Work to complete: What's required is a verbatim printout of all the data.

Material provided:
^^^^

Machine-learning estimates for possibly hypothetical materials.

- AgGaTeSe (Cc), Se-site Cl (Cl(Se)): ML-HSE06 (remark: further charges may be stable) acceptor level (−/0) above Ev 1.20 eV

Co2CuGe in I4/mmm
functional: ML-r²SCAN
reflectance (450 nm): 48 %

WTe3 in P21/m
functional: ML-r²SCAN+rVV10
reflectance (450 nm): 44 %

Mg11Sc6Ti3 in Pmmn
functional: ML-r²SCAN
reflectance (450 nm): 60 %

LuBeAs2 in P4/nmm
functional: ML-r²SCAN
reflectance (450 nm): 40 %

MgNb3Pt6Se10 in Imma
functional: ML-r²SCAN+rVV10
reflectance (450 nm): 41 %

BaPtZn2P in I4mm
functional: ML-r²SCAN
reflectance (450 nm): 44 %

Sc3NbB4 in Pmmm
functional: ML-r²SCAN
reflectance (450 nm): 42 %

LaScMn in P4/nmm
functional: ML-r²SCAN
reflectance (450 nm): 52 %

SeNi4Sn12 in Im-3
functional: ML-r²SCAN
reflectance (450 nm): 65 %

CrCuGa2 in P4/mmm
functional: ML-r²SCAN
reflectance (450 nm): 55 %

NdTiGe in P4/nmm
functional: ML-r²SCAN
reflectance (450 nm): 46 %

RuNbZn in P4/nmm
functional: ML-r²SCAN
reflectance (450 nm): 58 %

^^^^

Answer to the problem:
Machine-learning estimates for possibly hypothetical materials.

- AgGaTeSe (Cc), Se-site Cl (Cl(Se)): ML-HSE06 (remark: further charges may be stable) acceptor level (−/0) above Ev 1.20 eV

Co2CuGe in I4/mmm
functional: ML-r²SCAN
reflectance (450 nm): 48 %

WTe3 in P21/m
functional: ML-r²SCAN+rVV10
reflectance (450 nm): 44 %

Mg11Sc6Ti3 in Pmmn
functional: ML-r²SCAN
reflectance (450 nm): 60 %

LuBeAs2 in P4/nmm
functional: ML-r²SCAN
reflectance (450 nm): 40 %

MgNb3Pt6Se10 in Imma
functional: ML-r²SCAN+rVV10
reflectance (450 nm): 41 %

BaPtZn2P in I4mm
functional: ML-r²SCAN
reflectance (450 nm): 44 %

Sc3NbB4 in Pmmm
functional: ML-r²SCAN
reflectance (450 nm): 42 %

LaScMn in P4/nmm
functional: ML-r²SCAN
reflectance (450 nm): 52 %

SeNi4Sn12 in Im-3
functional: ML-r²SCAN
reflectance (450 nm): 65 %

CrCuGa2 in P4/mmm
functional: ML-r²SCAN
reflectance (450 nm): 55 %

NdTiGe in P4/nmm
functional: ML-r²SCAN
reflectance (450 nm): 46 %

RuNbZn in P4/nmm
functional: ML-r²SCAN
reflectance (450 nm): 58 %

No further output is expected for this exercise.